As soon as the line containing "Pd(100) deposited on" appears in the material below, start returning lines exactly, and end with the line containing "reversible work per".

'''

Estimates for ideal, clean interfaces

Within ML-predicted r²SCAN+rVV10, the Al3Sc (111)/Al-ended Ti2AlN (0001) (211 MAX type) interface (remark: this method has passed no lab check, and failed one on pairs that react) is found to have a work of separation of 2.4 J/m².
a Ba3As2O8 (01-12)/Li2AgSb (110) junction was studied in ML-predicted r²SCAN+rVV10, where its work of separation equals 0.8 J/m².
the Ag (111)/TiAl-ended Ti3AlN (001) (antiperovskite type) interface was studied in ML-predicted r²SCAN+rVV10 (remark: this method has passed no lab check, and failed one on pairs that react), where its work of separation equals 2.36 J/m².
a HfSi (110)/ThN (100) junction was studied in ML-predicted r²SCAN+rVV10, where its work of separation equals 1.84 J/m².
Within ML-predicted r²SCAN+rVV10, the Li (110)/CaMoO4 (001) (scheelite type) interface (remark: this method failed a lab check: a work of adhesion's change between two substrates) is found to have a work of separation of 1.21 J/m².
Within ML-predicted r²SCAN+rVV10, the Al (001)/V2O5 (001) (shcherbinaite type) interface (remark: this method failed a lab check: a work of adhesion's change between two substrates) is found to have a work of separation of 2.21 J/m².
a Zr (10-10)/Nb5Si3 (100) junction was studied in ML-predicted r²SCAN+rVV10, where its work of separation equals 3.96 J/m².
P63/mmc Ru(10-10) on P63/mmc TiSe(10-10) was studied in ML-predicted r²SCAN+rVV10, where its work of separation equals 3.33 J/m².
Within ML-predicted r²SCAN+rVV10, a Ti2AlN (0001)/TaIr3 (111) junction is found to have a work of separation of 5.77 J/m².
Pm-3m AuZn(110) on I41md NbP(101) was studied in ML-predicted r²SCAN+rVV10, where its work of separation equals 2.37 J/m².
a Rh (111)/Y5Si3 (0001) junction was studied in ML-predicted r²SCAN+rVV10, where its work of separation equals 4.29 J/m².
a Sr2B2O5 (001)/AlSb (110) junction was studied in ML-predicted r²SCAN+rVV10, where its work of separation equals 0.68 J/m².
Surrogate-model predictions

{"compound": "3C-SiC", "space_group": "F-43m", "system": "S_C-Sb_C pair", "method": "ML-HSE06", "remark": "shallow levels aren't counted", "+2/+1 thermodynamic level (from VBM) [eV]": 2.12}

Estimated by a model fitted to DFT

| Formula | Symmetry | Case | Functional | Remark | Transition level ε(+/0) measured down from the CBM [eV] |
|---|---|---|---|---|---|
| rhombohedral LaAlO3 | R-3c | Ca on La's site next to Ti on Al's site | surrogate HSE | shallow levels aren't counted | 5.21 |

Estimated by a model fitted to DFT

PtGe(001) deposited on NaHF<sub>2</sub>(01-12)
functional: ML-estimated r2SCAN+rVV10
remark: this method failed a lab check: work of separation
work per unit area to separate the interface into two free surfaces: 0.3 J m⁻²

WB(001) deposited on SrPd<sub>5</sub>(10-10)
functional: ML-estimated r2SCAN+rVV10
work per unit area to separate the interface into two free surfaces: 3.72 J m⁻²

Al(100) deposited on YOF(0001)
functional: ML-estimated r2SCAN+rVV10
remark: this method failed a lab check: work of separation
work per unit area to separate the interface into two free surfaces: 0.34 J m⁻²

BaMoO<sub>3</sub>(100) deposited on TmTl(110)
functional: ML-estimated r2SCAN+rVV10
work per unit area to separate the interface into two free surfaces: 2.76 J m⁻²

LaNi<sub>2</sub>(110) deposited on hexagonal GaN(10-10)
functional: ML-estimated r2SCAN+rVV10
remark: this method failed a lab check: work of separation
work per unit area to separate the interface into two free surfaces: 2.33 J m⁻²

Ti<sub>2</sub>InN(0001) deposited on GeSe(100)
functional: ML-estimated r2SCAN+rVV10
remark: this method failed a lab check: work of separation
work per unit area to separate the interface into two free surfaces: 2.95 J m⁻²

TiGa<sub>3</sub>(001) deposited on NaN<sub>3</sub>(01-12)
functional: ML-estimated r2SCAN+rVV10
remark: this method failed a lab check: work of separation
work per unit area to separate the interface into two free surfaces: 0.83 J m⁻²

Pd(100) deposited on BaCu<sub>2</sub>S<sub>2</sub>(101)
functional: ML-estimated r2SCAN+rVV10
remark: this method failed a lab check: work of separation
work per unit area to separate the interface into two free surfaces: 2.08 J m⁻²

Mo<sub>2</sub>N(100)–Rh(001) interface
functional: ML-estimated r2SCAN+rVV10
remark: this method has passed no lab check, and failed one on pairs that react
reversible work per unit area to separate the interface into two free surfaces: 4.34 J m⁻²

NbSb<sub>2</sub>(10-1) deposited on Ta(110)
functional: ML-estimated r2SCAN+rVV10
work per unit area to separate the interface into two free surfaces: 2.57 J m⁻²

HoTl(100) deposited on Au(110)
functional: ML-estimated r2SCAN+rVV10
work per unit area to separate the interface into two free surfaces: 3.54 J m⁻²

Pd2Ge(11-21) [P-62m]/BaNiO3(10-10) [P63/mmc] junction
functional: ML-estimated r2SCAN+rVV10
remark: this method failed a lab check: work of separation
work per unit area to separate the interface into two free surfaces: 1.17 J m⁻²

Co<sub>2</sub>MnGe(100) deposited on Ru(10-10)
functional: ML-estimated r2SCAN+rVV10
work per unit area to separate the interface into two free surfaces: 5.24 J m⁻²

Pm-3m NdCd(111) on P6/mmm YGa2(0001)
functional: ML-estimated r2SCAN+rVV10
work per unit area to separate the interface into two free surfaces: 2.25 J m⁻²

RbN<sub>3</sub>(100) deposited on cubic HfO<sub>2</sub>(111)
functional: ML-estimated r2SCAN+rVV10
work per unit area to separate the interface into two free surfaces: 0.56 J m⁻²

KAuO<sub>2</sub>(001) deposited on cubic ZrO<sub>2</sub>(111)
functional: ML-estimated r2SCAN+rVV10
work per unit area to separate the interface into two free surfaces: 0.29 J m⁻²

'''

__Reply__
Pd(100) deposited on BaCu<sub>2</sub>S<sub>2</sub>(101)
functional: ML-estimated r2SCAN+rVV10
remark: this method failed a lab check: work of separation
work per unit area to separate the interface into two free surfaces: 2.08 J m⁻²

Mo<sub>2</sub>N(100)–Rh(001) interface
functional: ML-estimated r2SCAN+rVV10
remark: this method has passed no lab check, and failed one on pairs that react
reversible work per unit area to separate the interface into two free surfaces: 4.34 J m⁻²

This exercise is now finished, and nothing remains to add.